_Directions for this task_
After locating the line with "[GGA-PBE] YSc3Cu4 in", retype it and every later line exactly, stopping at the end of the records.

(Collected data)
──────────

{"compound": "trigonal GeSc4STe6", "space_group": "P-3m1, no. 164", "method": "r2SCAN+rVV10", "heat of formation [eV per atom]": -1.24}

First-principles data

[DFT-LDA] Ga₂SeS in No. 186, freestanding sheet, layer count 1: calculated direct band gap = 2.256 eV
[GGA-PBE] YSc3Cu4 in Im-3m: ΔE_f = -0.3 eV/atom
[GGA-PBEsol] Co4NiCu in Cm (remark: doubtful: it includes the strain energy of another functional's geometry): ΔE_f = 0.1 eV/atom
[GGA-PBE] Au₃Ag₅ in No. 187, neutral Ag vacancy (VAg) (site 2 of 3), 24-atom supercell: average outward movement of the atoms coordinating the defect site = -0.035 Å, maximum change in position of a host atom = 0.042 Å
[DFT-LDA] Rb2SnF6 in P-3m1, (10-10) surface, 16.1 Å film (remark: doubtful: it includes the strain energy of another functional's geometry): surface energy σ = 0.3 J/m²
[DFT-LDA] KCd₄P₃ in No. 166, Cd-site Ag (AgCd) (3-fold site), 6.25% Ag doping, -3% biaxial strain in the (0001) plane (remark: doubtful): net spin magnetic moment per cell = 0.002 μ_B, max. atomic spin moment m_s = 0.000 μ_B
[r2SCAN+D3(BJ)] TaWS₃Te in No. 156, Ta-site Sb (SbTa), 1 in every 4 substituted: cell parameter a = 3.390 Å, c = 12.63 Å, mean dopant–neighbour distance over the 6 closest atoms = 2.628 Å, volume change per atom = 3.236 %
[r²SCAN] rock-salt PbSe, Se-site S (SSe), 1 in every 16 substituted: ΔE_sub = 0.0 eV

scalar-relativistic CCSD(T) predicts that a single gas-phase pair of neutral Ga and Ba atoms (lowest electronic state found, head-on collision, by centre-of-mass energy) (remark: not checked against measurements) has an internuclear separation at closest approach for E = 1000 eV of 0.660 Å and an internuclear separation at closest approach for E = 3000 eV of 0.4677 Å.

──────────

_Result of this exercise_
[GGA-PBE] YSc3Cu4 in Im-3m: ΔE_f = -0.3 eV/atom
[GGA-PBEsol] Co4NiCu in Cm (remark: doubtful: it includes the strain energy of another functional's geometry): ΔE_f = 0.1 eV/atom
[GGA-PBE] Au₃Ag₅ in No. 187, neutral Ag vacancy (VAg) (site 2 of 3), 24-atom supercell: average outward movement of the atoms coordinating the defect site = -0.035 Å, maximum change in position of a host atom = 0.042 Å
[DFT-LDA] Rb2SnF6 in P-3m1, (10-10) surface, 16.1 Å film (remark: doubtful: it includes the strain energy of another functional's geometry): surface energy σ = 0.3 J/m²
[DFT-LDA] KCd₄P₃ in No. 166, Cd-site Ag (AgCd) (3-fold site), 6.25% Ag doping, -3% biaxial strain in the (0001) plane (remark: doubtful): net spin magnetic moment per cell = 0.002 μ_B, max. atomic spin moment m_s = 0.000 μ_B
[r2SCAN+D3(BJ)] TaWS₃Te in No. 156, Ta-site Sb (SbTa), 1 in every 4 substituted: cell parameter a = 3.390 Å, c = 12.63 Å, mean dopant–neighbour distance over the 6 closest atoms = 2.628 Å, volume change per atom = 3.236 %
[r²SCAN] rock-salt PbSe, Se-site S (SSe), 1 in every 16 substituted: ΔE_sub = 0.0 eV

scalar-relativistic CCSD(T) predicts that a single gas-phase pair of neutral Ga and Ba atoms (lowest electronic state found, head-on collision, by centre-of-mass energy) (remark: not checked against measurements) has an internuclear separation at closest approach for E = 1000 eV of 0.660 Å and an internuclear separation at closest approach for E = 3000 eV of 0.4677 Å.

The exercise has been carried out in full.